### EXERCISE DESCRIPTION
Would you return the full listing exactly, with nothing altered?

### SUPPLIED DATA ###

1. gas-phase reaction AlMe2(O2CH) → AlMe2 + O2CH: a collision-limit estimate on ωB97M-V//PBE0-D3(BJ) (remark: not checked against measurements) upper bound on log10(k∞/s⁻¹) at 200 °C -46.1, upper bound on log10(k∞/s⁻¹) at 300 °C -34.6, upper bound on log10(k∞/s⁻¹) at 400 °C -26.6
2. gas-phase reaction Zr(GeH3)Cl3 → ZrCl3 + GeH3: a collision-limit estimate on ωB97M(2)//PBE0-D3(BJ) (remark: not checked against measurements) upper bound on log10(k∞/s⁻¹) at 200 °C -7.0, upper bound on log10(k∞/s⁻¹) at 300 °C -2.6, upper bound on log10(k∞/s⁻¹) at 400 °C 0.4
3. gas-phase reaction InH2(NMe2) → InH2 + NMe2: a collision-limit estimate on CCSD(T)//PBE0-D3(BJ) (remark: not checked against measurements) upper bound on log10(k∞/s⁻¹) at 200 °C -11.4, upper bound on log10(k∞/s⁻¹) at 300 °C -6.2, upper bound on log10(k∞/s⁻¹) at 400 °C -2.6
4. gas-phase reaction NbF4(SH) → NbF4 + SH: a collision-limit estimate on r2SCAN-D4//PBE0-D3(BJ) (remark: not checked against measurements) upper bound on log10(k∞/s⁻¹) at 200 °C -13.8, upper bound on log10(k∞/s⁻¹) at 300 °C -8.3, upper bound on log10(k∞/s⁻¹) at 400 °C -4.4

###

### WORKED SOLUTION
1. gas-phase reaction AlMe2(O2CH) → AlMe2 + O2CH: a collision-limit estimate on ωB97M-V//PBE0-D3(BJ) (remark: not checked against measurements) upper bound on log10(k∞/s⁻¹) at 200 °C -46.1, upper bound on log10(k∞/s⁻¹) at 300 °C -34.6, upper bound on log10(k∞/s⁻¹) at 400 °C -26.6
2. gas-phase reaction Zr(GeH3)Cl3 → ZrCl3 + GeH3: a collision-limit estimate on ωB97M(2)//PBE0-D3(BJ) (remark: not checked against measurements) upper bound on log10(k∞/s⁻¹) at 200 °C -7.0, upper bound on log10(k∞/s⁻¹) at 300 °C -2.6, upper bound on log10(k∞/s⁻¹) at 400 °C 0.4
3. gas-phase reaction InH2(NMe2) → InH2 + NMe2: a collision-limit estimate on CCSD(T)//PBE0-D3(BJ) (remark: not checked against measurements) upper bound on log10(k∞/s⁻¹) at 200 °C -11.4, upper bound on log10(k∞/s⁻¹) at 300 °C -6.2, upper bound on log10(k∞/s⁻¹) at 400 °C -2.6
4. gas-phase reaction NbF4(SH) → NbF4 + SH: a collision-limit estimate on r2SCAN-D4//PBE0-D3(BJ) (remark: not checked against measurements) upper bound on log10(k∞/s⁻¹) at 200 °C -13.8, upper bound on log10(k∞/s⁻¹) at 300 °C -8.3, upper bound on log10(k∞/s⁻¹) at 400 °C -4.4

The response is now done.